WORK TO COMPLETE: From the entries below, please output exactly the lines starting at the one containing "A: The O 1s CLS" and ending at the one containing "A: The oxygen", both included.

DATASET EXTRACT:
"""
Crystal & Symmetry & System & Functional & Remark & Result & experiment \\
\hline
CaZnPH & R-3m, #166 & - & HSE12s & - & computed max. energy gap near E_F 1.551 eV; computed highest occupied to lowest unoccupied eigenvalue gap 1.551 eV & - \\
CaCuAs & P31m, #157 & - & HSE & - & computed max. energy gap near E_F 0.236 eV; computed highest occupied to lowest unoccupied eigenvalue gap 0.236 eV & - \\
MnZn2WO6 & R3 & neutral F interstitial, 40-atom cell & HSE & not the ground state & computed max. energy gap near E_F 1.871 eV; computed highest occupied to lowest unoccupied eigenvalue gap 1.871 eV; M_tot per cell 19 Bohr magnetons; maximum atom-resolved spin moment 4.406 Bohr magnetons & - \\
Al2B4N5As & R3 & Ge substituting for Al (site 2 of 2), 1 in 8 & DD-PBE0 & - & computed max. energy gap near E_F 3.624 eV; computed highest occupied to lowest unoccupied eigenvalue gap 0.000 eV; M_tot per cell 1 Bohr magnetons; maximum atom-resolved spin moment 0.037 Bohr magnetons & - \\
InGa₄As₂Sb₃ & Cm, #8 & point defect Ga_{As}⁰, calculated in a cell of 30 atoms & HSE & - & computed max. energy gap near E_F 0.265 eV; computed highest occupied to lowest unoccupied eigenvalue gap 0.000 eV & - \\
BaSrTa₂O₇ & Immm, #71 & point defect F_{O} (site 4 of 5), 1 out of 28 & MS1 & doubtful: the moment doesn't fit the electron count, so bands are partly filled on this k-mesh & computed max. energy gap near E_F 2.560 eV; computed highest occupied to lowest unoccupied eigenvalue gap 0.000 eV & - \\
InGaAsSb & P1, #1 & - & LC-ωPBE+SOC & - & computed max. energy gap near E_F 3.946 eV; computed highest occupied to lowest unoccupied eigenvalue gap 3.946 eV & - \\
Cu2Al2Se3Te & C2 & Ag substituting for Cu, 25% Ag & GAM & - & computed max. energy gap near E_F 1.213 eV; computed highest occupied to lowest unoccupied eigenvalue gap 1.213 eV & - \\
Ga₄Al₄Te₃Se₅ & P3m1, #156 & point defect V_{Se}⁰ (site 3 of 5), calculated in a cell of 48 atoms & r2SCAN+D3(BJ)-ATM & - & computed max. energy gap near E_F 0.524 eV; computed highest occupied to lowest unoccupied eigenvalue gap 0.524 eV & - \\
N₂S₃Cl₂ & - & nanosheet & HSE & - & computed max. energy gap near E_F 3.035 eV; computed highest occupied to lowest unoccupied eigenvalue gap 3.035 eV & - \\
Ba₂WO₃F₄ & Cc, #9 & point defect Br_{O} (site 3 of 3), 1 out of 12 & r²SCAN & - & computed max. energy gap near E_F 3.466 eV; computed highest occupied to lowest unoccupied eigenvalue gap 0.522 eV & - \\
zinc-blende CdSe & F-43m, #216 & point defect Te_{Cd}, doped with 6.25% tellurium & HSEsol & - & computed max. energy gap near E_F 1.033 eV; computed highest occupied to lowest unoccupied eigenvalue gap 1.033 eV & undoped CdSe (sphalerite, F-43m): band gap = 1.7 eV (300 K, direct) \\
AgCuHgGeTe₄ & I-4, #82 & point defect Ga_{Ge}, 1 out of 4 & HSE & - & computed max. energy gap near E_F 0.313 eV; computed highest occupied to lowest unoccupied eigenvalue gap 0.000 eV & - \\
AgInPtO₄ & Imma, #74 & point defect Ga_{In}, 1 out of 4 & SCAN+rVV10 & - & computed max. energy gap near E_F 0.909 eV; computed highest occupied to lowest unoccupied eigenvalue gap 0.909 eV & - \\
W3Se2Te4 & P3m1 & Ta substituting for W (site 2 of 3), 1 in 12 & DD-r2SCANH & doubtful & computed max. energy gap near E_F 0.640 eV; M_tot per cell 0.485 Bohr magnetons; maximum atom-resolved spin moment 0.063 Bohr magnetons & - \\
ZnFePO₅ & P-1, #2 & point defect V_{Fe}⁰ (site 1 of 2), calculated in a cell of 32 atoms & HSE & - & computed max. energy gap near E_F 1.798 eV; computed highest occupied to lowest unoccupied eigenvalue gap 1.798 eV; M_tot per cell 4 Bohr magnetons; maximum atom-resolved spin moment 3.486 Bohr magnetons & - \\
"""
"""
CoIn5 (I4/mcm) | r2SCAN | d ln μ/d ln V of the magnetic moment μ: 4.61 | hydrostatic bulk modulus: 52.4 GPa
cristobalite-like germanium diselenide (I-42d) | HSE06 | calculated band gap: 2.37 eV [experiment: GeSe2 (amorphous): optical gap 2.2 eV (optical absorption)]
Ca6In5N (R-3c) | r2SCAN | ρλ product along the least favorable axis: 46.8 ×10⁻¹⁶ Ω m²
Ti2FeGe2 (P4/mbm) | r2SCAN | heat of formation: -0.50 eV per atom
"""
"""
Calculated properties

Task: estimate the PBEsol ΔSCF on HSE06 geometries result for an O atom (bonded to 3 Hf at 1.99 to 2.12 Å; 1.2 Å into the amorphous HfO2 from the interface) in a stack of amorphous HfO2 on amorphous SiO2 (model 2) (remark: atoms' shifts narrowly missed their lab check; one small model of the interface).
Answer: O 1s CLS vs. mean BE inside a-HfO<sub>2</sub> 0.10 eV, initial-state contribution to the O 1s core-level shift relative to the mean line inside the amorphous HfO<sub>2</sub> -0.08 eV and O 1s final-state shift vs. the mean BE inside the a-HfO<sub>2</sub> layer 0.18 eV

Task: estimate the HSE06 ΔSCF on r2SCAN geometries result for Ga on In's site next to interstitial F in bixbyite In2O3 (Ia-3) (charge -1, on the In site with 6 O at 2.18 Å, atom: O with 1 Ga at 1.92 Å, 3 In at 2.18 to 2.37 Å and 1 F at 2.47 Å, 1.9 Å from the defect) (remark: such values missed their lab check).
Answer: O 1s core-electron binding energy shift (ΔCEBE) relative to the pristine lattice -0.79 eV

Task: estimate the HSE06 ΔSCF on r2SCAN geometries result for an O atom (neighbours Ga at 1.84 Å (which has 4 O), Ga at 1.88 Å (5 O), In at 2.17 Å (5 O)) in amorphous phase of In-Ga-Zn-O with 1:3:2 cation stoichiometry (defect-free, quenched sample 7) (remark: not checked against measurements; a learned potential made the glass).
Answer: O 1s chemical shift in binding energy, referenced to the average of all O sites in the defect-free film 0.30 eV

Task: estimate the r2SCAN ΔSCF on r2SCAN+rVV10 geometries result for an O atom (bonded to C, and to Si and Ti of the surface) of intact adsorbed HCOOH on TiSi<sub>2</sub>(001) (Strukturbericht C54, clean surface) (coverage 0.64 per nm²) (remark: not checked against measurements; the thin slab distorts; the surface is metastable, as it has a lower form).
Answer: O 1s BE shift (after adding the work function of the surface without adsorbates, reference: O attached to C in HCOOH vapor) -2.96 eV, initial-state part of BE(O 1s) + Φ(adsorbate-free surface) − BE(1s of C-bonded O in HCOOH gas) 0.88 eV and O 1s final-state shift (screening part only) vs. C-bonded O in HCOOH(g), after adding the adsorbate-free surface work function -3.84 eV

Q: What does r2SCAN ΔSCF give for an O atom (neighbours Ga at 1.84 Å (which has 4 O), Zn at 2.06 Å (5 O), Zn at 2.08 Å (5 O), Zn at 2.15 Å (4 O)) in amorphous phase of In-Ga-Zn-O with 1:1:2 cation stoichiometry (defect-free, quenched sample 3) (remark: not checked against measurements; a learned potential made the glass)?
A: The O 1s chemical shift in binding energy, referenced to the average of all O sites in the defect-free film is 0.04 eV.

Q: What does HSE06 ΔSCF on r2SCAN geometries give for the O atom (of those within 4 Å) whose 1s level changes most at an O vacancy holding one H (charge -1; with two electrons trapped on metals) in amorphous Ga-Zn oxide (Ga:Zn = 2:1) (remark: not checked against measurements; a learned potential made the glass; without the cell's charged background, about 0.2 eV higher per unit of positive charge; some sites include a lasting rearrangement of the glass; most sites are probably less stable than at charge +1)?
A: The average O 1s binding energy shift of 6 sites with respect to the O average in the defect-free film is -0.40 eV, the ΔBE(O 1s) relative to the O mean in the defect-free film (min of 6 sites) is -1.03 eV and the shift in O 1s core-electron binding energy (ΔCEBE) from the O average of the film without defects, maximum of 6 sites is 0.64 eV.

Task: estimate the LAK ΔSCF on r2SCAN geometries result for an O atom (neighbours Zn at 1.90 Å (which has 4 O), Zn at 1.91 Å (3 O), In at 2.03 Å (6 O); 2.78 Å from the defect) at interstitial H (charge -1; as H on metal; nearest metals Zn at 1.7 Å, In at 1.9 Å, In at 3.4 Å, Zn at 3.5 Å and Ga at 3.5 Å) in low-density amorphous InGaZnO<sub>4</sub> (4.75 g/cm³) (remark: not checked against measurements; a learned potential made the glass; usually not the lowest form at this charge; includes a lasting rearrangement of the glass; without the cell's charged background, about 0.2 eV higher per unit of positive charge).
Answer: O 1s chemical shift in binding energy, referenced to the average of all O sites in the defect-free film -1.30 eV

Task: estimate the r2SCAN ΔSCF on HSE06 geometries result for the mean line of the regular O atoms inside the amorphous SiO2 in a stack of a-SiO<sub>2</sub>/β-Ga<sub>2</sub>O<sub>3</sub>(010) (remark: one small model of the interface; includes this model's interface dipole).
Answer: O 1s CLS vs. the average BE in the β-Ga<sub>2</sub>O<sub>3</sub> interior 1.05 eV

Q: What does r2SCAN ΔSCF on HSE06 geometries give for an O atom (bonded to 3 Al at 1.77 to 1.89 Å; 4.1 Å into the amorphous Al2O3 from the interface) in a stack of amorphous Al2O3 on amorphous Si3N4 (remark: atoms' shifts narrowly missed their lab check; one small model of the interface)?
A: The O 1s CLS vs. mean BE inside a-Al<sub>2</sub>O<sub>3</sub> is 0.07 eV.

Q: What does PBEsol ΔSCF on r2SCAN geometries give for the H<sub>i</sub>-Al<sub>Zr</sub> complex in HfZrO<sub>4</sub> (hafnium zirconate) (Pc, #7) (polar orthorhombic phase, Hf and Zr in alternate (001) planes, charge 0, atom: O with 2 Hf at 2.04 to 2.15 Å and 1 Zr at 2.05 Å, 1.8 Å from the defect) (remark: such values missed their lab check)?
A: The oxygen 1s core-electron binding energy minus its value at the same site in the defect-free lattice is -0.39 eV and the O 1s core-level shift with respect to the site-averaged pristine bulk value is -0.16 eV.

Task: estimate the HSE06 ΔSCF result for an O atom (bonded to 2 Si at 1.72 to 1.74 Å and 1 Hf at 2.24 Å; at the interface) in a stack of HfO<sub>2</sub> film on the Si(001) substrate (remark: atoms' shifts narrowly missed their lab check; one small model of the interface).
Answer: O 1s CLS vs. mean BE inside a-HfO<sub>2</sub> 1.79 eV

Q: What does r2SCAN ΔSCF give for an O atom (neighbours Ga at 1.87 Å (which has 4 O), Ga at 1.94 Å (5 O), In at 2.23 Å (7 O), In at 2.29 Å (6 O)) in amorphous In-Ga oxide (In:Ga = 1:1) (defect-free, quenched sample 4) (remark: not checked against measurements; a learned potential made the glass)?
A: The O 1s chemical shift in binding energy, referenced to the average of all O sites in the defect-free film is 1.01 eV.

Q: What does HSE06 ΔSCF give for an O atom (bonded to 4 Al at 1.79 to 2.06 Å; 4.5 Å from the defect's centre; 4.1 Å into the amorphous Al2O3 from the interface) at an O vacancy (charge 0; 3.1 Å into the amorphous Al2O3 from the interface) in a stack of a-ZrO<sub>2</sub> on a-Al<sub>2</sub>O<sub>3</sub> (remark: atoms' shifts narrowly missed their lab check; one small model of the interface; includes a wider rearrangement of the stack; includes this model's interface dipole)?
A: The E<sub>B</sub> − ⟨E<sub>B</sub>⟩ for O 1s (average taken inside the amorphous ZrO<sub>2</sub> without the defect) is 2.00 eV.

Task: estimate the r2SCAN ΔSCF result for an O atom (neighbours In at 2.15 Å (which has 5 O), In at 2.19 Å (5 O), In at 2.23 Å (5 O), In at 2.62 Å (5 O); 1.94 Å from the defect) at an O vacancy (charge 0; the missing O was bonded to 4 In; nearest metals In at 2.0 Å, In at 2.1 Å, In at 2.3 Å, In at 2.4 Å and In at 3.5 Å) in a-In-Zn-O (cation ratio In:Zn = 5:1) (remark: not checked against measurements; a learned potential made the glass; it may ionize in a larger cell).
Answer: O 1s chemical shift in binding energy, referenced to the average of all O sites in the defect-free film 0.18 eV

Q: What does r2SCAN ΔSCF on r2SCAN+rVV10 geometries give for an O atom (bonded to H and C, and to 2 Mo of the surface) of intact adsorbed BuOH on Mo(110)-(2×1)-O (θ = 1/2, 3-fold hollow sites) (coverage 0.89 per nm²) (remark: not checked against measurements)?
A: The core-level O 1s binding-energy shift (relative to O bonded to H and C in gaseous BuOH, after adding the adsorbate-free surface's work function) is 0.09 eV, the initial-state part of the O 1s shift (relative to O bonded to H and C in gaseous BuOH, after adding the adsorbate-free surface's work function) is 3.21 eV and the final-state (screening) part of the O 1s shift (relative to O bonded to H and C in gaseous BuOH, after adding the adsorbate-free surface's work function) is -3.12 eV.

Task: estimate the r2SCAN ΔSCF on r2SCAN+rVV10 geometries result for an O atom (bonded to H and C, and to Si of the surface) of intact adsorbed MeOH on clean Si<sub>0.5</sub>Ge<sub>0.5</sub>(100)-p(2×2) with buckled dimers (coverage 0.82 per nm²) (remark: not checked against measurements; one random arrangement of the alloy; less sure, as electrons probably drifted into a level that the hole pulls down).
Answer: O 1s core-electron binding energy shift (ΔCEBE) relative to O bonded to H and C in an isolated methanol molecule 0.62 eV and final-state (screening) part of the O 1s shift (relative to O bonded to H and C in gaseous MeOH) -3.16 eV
"""
COMPLETED EXERCISE:
A: The O 1s CLS vs. mean BE inside a-Al<sub>2</sub>O<sub>3</sub> is 0.07 eV.

Q: What does PBEsol ΔSCF on r2SCAN geometries give for the H<sub>i</sub>-Al<sub>Zr</sub> complex in HfZrO<sub>4</sub> (hafnium zirconate) (Pc, #7) (polar orthorhombic phase, Hf and Zr in alternate (001) planes, charge 0, atom: O with 2 Hf at 2.04 to 2.15 Å and 1 Zr at 2.05 Å, 1.8 Å from the defect) (remark: such values missed their lab check)?
A: The oxygen 1s core-electron binding energy minus its value at the same site in the defect-free lattice is -0.39 eV and the O 1s core-level shift with respect to the site-averaged pristine bulk value is -0.16 eV.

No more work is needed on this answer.